• [PROBLEM TO SOLVE]: Each entry must be written out again exactly as it stands.

• [EXERCISE DATA]:

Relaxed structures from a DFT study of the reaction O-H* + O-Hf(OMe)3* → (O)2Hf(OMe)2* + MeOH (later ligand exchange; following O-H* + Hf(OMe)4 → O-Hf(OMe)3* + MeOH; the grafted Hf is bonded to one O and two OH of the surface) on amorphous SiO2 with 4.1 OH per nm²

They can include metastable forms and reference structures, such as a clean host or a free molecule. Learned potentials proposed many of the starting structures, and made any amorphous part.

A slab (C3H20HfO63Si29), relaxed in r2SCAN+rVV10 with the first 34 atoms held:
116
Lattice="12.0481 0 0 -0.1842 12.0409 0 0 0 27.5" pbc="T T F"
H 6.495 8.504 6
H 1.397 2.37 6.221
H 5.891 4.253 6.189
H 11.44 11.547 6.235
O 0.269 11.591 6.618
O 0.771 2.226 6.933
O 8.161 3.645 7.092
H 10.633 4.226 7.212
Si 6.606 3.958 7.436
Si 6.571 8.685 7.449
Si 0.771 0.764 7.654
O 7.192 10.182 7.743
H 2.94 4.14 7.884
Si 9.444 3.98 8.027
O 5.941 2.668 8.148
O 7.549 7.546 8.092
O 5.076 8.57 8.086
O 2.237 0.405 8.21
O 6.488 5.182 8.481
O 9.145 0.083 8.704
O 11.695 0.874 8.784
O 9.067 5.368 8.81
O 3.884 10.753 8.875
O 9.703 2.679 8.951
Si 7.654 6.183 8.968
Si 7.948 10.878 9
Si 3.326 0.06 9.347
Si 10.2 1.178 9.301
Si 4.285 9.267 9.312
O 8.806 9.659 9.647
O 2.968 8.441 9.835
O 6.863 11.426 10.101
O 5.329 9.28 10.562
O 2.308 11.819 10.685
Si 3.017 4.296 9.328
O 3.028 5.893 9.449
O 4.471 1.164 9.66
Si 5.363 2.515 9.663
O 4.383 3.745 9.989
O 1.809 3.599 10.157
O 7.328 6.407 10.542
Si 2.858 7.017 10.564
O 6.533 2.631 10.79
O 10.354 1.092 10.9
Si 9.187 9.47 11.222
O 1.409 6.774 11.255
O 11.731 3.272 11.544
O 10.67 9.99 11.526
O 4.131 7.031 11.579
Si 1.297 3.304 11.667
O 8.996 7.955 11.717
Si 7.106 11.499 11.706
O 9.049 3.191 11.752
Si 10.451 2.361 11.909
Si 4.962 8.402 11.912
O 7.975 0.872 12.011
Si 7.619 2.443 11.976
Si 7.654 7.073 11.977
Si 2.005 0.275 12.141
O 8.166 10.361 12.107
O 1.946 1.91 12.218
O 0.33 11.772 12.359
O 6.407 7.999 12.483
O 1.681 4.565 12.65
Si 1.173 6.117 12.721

• [YOUR RESPONSE]:
Relaxed structures from a DFT study of the reaction O-H* + O-Hf(OMe)3* → (O)2Hf(OMe)2* + MeOH (later ligand exchange; following O-H* + Hf(OMe)4 → O-Hf(OMe)3* + MeOH; the grafted Hf is bonded to one O and two OH of the surface) on amorphous SiO2 with 4.1 OH per nm²

They can include metastable forms and reference structures, such as a clean host or a free molecule. Learned potentials proposed many of the starting structures, and made any amorphous part.

A slab (C3H20HfO63Si29), relaxed in r2SCAN+rVV10 with the first 34 atoms held:
116
Lattice="12.0481 0 0 -0.1842 12.0409 0 0 0 27.5" pbc="T T F"
H 6.495 8.504 6
H 1.397 2.37 6.221
H 5.891 4.253 6.189
H 11.44 11.547 6.235
O 0.269 11.591 6.618
O 0.771 2.226 6.933
O 8.161 3.645 7.092
H 10.633 4.226 7.212
Si 6.606 3.958 7.436
Si 6.571 8.685 7.449
Si 0.771 0.764 7.654
O 7.192 10.182 7.743
H 2.94 4.14 7.884
Si 9.444 3.98 8.027
O 5.941 2.668 8.148
O 7.549 7.546 8.092
O 5.076 8.57 8.086
O 2.237 0.405 8.21
O 6.488 5.182 8.481
O 9.145 0.083 8.704
O 11.695 0.874 8.784
O 9.067 5.368 8.81
O 3.884 10.753 8.875
O 9.703 2.679 8.951
Si 7.654 6.183 8.968
Si 7.948 10.878 9
Si 3.326 0.06 9.347
Si 10.2 1.178 9.301
Si 4.285 9.267 9.312
O 8.806 9.659 9.647
O 2.968 8.441 9.835
O 6.863 11.426 10.101
O 5.329 9.28 10.562
O 2.308 11.819 10.685
Si 3.017 4.296 9.328
O 3.028 5.893 9.449
O 4.471 1.164 9.66
Si 5.363 2.515 9.663
O 4.383 3.745 9.989
O 1.809 3.599 10.157
O 7.328 6.407 10.542
Si 2.858 7.017 10.564
O 6.533 2.631 10.79
O 10.354 1.092 10.9
Si 9.187 9.47 11.222
O 1.409 6.774 11.255
O 11.731 3.272 11.544
O 10.67 9.99 11.526
O 4.131 7.031 11.579
Si 1.297 3.304 11.667
O 8.996 7.955 11.717
Si 7.106 11.499 11.706
O 9.049 3.191 11.752
Si 10.451 2.361 11.909
Si 4.962 8.402 11.912
O 7.975 0.872 12.011
Si 7.619 2.443 11.976
Si 7.654 7.073 11.977
Si 2.005 0.275 12.141
O 8.166 10.361 12.107
O 1.946 1.91 12.218
O 0.33 11.772 12.359
O 6.407 7.999 12.483
O 1.681 4.565 12.65
Si 1.173 6.117 12.721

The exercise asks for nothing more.